In the records below, find the line that contains "Computed values" and the line that contains "OFR2 run on". Set down exactly those lines and every line between them, and nothing more.
*** Opening of Dataset entries ***
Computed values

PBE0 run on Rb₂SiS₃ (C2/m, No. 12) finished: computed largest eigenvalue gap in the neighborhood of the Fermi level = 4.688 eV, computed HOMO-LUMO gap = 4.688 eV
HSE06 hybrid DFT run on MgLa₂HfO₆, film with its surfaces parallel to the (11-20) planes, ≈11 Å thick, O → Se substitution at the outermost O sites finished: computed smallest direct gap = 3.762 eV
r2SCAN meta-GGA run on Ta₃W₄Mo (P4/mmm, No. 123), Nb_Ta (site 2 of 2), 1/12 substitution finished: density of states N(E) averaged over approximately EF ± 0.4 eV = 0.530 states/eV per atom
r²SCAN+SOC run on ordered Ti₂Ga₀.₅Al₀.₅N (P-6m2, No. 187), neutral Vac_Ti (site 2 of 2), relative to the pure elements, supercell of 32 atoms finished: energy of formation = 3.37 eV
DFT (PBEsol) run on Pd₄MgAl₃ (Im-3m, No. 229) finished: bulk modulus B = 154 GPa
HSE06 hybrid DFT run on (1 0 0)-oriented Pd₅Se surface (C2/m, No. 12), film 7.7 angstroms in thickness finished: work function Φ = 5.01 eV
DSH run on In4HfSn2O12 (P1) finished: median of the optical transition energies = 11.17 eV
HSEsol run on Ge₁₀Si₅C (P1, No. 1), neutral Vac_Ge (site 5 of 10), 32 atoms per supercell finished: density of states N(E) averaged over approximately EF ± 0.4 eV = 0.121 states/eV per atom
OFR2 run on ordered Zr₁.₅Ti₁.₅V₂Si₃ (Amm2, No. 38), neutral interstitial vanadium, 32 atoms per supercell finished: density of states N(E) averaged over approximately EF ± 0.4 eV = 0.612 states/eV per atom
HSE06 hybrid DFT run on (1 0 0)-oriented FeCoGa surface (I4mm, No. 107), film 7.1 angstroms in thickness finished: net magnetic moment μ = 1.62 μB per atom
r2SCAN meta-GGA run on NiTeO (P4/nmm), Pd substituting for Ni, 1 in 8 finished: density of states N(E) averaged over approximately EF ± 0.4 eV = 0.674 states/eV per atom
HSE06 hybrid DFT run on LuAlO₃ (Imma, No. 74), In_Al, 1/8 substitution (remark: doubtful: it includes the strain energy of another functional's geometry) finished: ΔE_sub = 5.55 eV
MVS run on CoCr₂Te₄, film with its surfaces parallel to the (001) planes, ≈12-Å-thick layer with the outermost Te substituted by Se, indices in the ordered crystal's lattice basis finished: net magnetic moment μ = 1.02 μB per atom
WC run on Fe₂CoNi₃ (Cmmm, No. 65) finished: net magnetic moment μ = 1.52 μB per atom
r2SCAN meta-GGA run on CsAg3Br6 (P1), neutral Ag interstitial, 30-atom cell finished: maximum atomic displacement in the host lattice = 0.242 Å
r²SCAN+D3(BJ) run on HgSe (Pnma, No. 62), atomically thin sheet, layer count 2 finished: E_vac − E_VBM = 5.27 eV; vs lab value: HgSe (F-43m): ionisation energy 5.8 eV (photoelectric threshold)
*** Close of Dataset entries ***
*** Opening of Dataset entries ***
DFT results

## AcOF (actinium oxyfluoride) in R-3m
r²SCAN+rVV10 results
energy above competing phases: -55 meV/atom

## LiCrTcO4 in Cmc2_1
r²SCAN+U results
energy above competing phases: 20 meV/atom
*** Close of Dataset entries ***
▶ **Answer**
Computed values

PBE0 run on Rb₂SiS₃ (C2/m, No. 12) finished: computed largest eigenvalue gap in the neighborhood of the Fermi level = 4.688 eV, computed HOMO-LUMO gap = 4.688 eV
HSE06 hybrid DFT run on MgLa₂HfO₆, film with its surfaces parallel to the (11-20) planes, ≈11 Å thick, O → Se substitution at the outermost O sites finished: computed smallest direct gap = 3.762 eV
r2SCAN meta-GGA run on Ta₃W₄Mo (P4/mmm, No. 123), Nb_Ta (site 2 of 2), 1/12 substitution finished: density of states N(E) averaged over approximately EF ± 0.4 eV = 0.530 states/eV per atom
r²SCAN+SOC run on ordered Ti₂Ga₀.₅Al₀.₅N (P-6m2, No. 187), neutral Vac_Ti (site 2 of 2), relative to the pure elements, supercell of 32 atoms finished: energy of formation = 3.37 eV
DFT (PBEsol) run on Pd₄MgAl₃ (Im-3m, No. 229) finished: bulk modulus B = 154 GPa
HSE06 hybrid DFT run on (1 0 0)-oriented Pd₅Se surface (C2/m, No. 12), film 7.7 angstroms in thickness finished: work function Φ = 5.01 eV
DSH run on In4HfSn2O12 (P1) finished: median of the optical transition energies = 11.17 eV
HSEsol run on Ge₁₀Si₅C (P1, No. 1), neutral Vac_Ge (site 5 of 10), 32 atoms per supercell finished: density of states N(E) averaged over approximately EF ± 0.4 eV = 0.121 states/eV per atom
OFR2 run on ordered Zr₁.₅Ti₁.₅V₂Si₃ (Amm2, No. 38), neutral interstitial vanadium, 32 atoms per supercell finished: density of states N(E) averaged over approximately EF ± 0.4 eV = 0.612 states/eV per atom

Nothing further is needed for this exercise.